§ **Task requirements**
In the entries below, the lines from the one with "route | 39.4 |" through the one with "route | 109.5 |" are to be copied exactly; both ends count.

::: Exercise data :::

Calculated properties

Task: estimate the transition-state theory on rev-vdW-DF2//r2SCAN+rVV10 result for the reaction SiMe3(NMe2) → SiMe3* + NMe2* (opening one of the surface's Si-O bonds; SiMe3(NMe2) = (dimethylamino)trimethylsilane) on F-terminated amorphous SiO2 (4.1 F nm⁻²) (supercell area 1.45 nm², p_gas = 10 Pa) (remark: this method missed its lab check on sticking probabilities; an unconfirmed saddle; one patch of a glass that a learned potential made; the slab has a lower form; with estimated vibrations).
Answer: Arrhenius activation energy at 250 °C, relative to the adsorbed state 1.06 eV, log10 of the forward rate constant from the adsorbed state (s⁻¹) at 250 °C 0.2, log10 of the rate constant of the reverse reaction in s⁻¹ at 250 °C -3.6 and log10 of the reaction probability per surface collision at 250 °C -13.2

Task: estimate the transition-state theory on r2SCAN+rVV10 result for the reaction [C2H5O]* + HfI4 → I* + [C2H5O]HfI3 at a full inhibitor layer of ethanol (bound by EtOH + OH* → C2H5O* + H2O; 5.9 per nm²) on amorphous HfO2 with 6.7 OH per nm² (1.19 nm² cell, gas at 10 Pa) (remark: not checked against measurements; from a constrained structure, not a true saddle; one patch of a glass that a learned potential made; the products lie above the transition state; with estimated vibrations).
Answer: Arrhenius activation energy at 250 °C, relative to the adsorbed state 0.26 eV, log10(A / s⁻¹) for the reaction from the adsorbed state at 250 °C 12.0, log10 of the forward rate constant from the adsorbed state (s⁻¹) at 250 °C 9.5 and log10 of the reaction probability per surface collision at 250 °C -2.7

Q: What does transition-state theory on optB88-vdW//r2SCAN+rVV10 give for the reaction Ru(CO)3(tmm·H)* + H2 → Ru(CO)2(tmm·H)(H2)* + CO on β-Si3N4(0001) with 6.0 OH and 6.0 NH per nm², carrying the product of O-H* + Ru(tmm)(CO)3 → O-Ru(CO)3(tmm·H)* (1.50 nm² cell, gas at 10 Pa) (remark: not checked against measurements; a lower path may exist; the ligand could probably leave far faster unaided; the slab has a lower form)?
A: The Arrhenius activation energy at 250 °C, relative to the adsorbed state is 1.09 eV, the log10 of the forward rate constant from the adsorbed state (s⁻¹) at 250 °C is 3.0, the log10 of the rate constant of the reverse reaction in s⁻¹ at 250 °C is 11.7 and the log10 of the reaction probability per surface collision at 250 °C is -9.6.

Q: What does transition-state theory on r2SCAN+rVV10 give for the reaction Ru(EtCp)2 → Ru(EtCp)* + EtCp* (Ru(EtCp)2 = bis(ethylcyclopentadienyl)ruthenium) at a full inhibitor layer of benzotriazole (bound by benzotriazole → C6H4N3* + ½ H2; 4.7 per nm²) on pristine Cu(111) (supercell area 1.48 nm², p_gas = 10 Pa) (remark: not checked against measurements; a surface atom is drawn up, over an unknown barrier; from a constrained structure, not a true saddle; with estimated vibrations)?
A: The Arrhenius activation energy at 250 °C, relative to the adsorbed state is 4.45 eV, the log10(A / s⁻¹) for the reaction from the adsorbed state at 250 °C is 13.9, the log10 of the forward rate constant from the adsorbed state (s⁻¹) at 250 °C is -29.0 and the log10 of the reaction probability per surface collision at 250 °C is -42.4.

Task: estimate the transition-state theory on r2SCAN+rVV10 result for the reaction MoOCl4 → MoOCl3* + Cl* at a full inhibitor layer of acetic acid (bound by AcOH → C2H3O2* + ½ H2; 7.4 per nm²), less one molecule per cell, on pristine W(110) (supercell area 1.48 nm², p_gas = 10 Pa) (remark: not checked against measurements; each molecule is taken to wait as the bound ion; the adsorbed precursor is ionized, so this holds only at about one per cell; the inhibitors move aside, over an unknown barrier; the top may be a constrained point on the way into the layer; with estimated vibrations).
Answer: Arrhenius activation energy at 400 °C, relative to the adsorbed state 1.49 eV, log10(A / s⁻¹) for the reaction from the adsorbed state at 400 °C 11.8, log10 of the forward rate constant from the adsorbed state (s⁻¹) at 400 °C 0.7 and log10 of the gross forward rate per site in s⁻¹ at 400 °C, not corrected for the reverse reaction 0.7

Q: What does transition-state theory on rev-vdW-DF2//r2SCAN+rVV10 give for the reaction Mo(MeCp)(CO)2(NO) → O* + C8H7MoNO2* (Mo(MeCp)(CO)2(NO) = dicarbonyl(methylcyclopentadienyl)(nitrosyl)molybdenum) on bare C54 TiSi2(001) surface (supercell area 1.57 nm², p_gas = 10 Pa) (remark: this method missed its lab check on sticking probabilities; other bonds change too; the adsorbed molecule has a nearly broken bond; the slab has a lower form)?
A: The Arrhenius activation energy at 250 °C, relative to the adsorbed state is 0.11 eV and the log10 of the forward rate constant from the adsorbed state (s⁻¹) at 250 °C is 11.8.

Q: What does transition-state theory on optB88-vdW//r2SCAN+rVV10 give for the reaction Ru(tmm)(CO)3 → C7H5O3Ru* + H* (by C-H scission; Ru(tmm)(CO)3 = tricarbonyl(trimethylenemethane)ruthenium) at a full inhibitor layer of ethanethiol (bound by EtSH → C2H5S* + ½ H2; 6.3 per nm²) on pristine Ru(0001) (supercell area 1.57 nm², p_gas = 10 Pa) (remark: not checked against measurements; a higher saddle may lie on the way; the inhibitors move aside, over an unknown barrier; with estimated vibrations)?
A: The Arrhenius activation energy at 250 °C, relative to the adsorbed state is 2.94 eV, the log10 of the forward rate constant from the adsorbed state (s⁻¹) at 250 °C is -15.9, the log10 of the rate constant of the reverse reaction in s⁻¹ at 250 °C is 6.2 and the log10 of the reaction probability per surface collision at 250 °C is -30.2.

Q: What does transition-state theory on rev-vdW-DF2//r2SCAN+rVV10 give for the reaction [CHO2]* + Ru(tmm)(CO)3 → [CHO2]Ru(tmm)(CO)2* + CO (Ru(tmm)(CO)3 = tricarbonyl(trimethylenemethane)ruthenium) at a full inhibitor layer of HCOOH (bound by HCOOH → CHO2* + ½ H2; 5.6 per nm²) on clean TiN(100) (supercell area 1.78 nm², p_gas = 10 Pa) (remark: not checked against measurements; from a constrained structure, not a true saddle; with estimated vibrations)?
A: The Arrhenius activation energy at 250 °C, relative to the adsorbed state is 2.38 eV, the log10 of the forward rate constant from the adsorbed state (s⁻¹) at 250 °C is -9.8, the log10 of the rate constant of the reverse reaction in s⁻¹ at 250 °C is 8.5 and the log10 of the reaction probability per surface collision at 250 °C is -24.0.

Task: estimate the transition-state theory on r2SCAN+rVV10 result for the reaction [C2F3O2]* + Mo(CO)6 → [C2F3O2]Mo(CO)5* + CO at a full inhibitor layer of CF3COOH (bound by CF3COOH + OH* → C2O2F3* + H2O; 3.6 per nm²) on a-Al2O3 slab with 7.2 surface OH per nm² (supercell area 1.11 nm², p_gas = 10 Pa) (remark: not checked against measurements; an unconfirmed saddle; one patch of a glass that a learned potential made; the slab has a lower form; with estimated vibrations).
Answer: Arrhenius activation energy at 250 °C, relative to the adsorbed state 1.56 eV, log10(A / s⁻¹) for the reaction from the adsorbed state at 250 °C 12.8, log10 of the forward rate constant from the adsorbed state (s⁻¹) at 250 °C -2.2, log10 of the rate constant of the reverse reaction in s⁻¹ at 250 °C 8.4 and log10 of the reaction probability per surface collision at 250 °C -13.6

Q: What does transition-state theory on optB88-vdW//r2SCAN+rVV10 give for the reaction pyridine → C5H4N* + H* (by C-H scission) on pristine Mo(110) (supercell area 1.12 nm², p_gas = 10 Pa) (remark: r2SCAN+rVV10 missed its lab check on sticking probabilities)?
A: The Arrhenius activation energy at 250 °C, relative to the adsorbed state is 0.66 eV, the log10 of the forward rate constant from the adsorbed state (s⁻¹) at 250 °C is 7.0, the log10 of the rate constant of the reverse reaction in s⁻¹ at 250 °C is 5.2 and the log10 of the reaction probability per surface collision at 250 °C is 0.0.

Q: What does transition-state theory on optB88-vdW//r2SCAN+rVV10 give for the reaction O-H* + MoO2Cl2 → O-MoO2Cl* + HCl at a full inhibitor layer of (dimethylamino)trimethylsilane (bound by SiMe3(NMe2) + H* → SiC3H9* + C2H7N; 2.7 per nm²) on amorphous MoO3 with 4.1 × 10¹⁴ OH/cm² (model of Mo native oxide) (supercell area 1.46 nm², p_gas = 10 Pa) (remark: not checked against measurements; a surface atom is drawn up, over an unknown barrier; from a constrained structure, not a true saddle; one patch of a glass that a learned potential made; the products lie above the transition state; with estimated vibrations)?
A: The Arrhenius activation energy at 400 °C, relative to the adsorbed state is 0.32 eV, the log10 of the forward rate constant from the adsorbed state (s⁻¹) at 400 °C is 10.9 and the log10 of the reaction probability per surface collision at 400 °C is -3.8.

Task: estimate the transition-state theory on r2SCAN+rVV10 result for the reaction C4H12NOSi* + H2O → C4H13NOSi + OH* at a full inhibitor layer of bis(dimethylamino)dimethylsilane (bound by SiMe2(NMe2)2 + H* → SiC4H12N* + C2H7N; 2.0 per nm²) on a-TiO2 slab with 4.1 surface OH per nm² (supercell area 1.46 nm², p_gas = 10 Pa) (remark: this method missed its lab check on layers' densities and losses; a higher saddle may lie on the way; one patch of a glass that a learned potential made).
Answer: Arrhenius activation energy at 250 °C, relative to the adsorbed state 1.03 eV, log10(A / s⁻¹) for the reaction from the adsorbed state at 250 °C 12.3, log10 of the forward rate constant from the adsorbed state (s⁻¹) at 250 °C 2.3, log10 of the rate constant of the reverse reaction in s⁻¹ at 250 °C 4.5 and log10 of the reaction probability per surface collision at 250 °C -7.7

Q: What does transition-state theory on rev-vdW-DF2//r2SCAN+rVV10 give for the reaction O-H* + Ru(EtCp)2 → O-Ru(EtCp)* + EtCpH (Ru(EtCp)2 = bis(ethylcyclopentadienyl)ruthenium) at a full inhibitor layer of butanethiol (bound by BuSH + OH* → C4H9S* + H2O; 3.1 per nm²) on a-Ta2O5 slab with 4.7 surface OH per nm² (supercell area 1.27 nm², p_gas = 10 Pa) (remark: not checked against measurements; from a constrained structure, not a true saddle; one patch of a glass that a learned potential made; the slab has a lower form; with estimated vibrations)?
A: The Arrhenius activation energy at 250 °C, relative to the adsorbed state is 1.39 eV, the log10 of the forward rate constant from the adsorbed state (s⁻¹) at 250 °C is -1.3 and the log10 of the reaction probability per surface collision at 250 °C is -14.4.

:::
::: Exercise data :::

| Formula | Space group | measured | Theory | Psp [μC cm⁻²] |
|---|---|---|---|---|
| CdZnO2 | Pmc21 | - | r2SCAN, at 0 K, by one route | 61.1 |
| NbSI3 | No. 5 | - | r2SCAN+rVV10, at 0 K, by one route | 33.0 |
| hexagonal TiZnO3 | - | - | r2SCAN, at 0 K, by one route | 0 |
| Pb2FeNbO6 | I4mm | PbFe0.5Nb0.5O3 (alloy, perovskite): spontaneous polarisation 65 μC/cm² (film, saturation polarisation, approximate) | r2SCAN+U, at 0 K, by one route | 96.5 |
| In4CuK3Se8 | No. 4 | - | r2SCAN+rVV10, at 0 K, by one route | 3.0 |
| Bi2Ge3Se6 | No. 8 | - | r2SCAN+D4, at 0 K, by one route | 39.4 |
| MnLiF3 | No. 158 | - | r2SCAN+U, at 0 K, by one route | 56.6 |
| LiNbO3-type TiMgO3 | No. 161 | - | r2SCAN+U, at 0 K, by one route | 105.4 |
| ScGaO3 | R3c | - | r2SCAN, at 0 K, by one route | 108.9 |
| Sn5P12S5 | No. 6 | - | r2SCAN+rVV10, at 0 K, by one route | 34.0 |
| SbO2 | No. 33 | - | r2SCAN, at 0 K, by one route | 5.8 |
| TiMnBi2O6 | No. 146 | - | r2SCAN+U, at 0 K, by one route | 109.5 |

:::

§ **Response below**
| Bi2Ge3Se6 | No. 8 | - | r2SCAN+D4, at 0 K, by one route | 39.4 |
| MnLiF3 | No. 158 | - | r2SCAN+U, at 0 K, by one route | 56.6 |
| LiNbO3-type TiMgO3 | No. 161 | - | r2SCAN+U, at 0 K, by one route | 105.4 |
| ScGaO3 | R3c | - | r2SCAN, at 0 K, by one route | 108.9 |
| Sn5P12S5 | No. 6 | - | r2SCAN+rVV10, at 0 K, by one route | 34.0 |
| SbO2 | No. 33 | - | r2SCAN, at 0 K, by one route | 5.8 |
| TiMnBi2O6 | No. 146 | - | r2SCAN+U, at 0 K, by one route | 109.5 |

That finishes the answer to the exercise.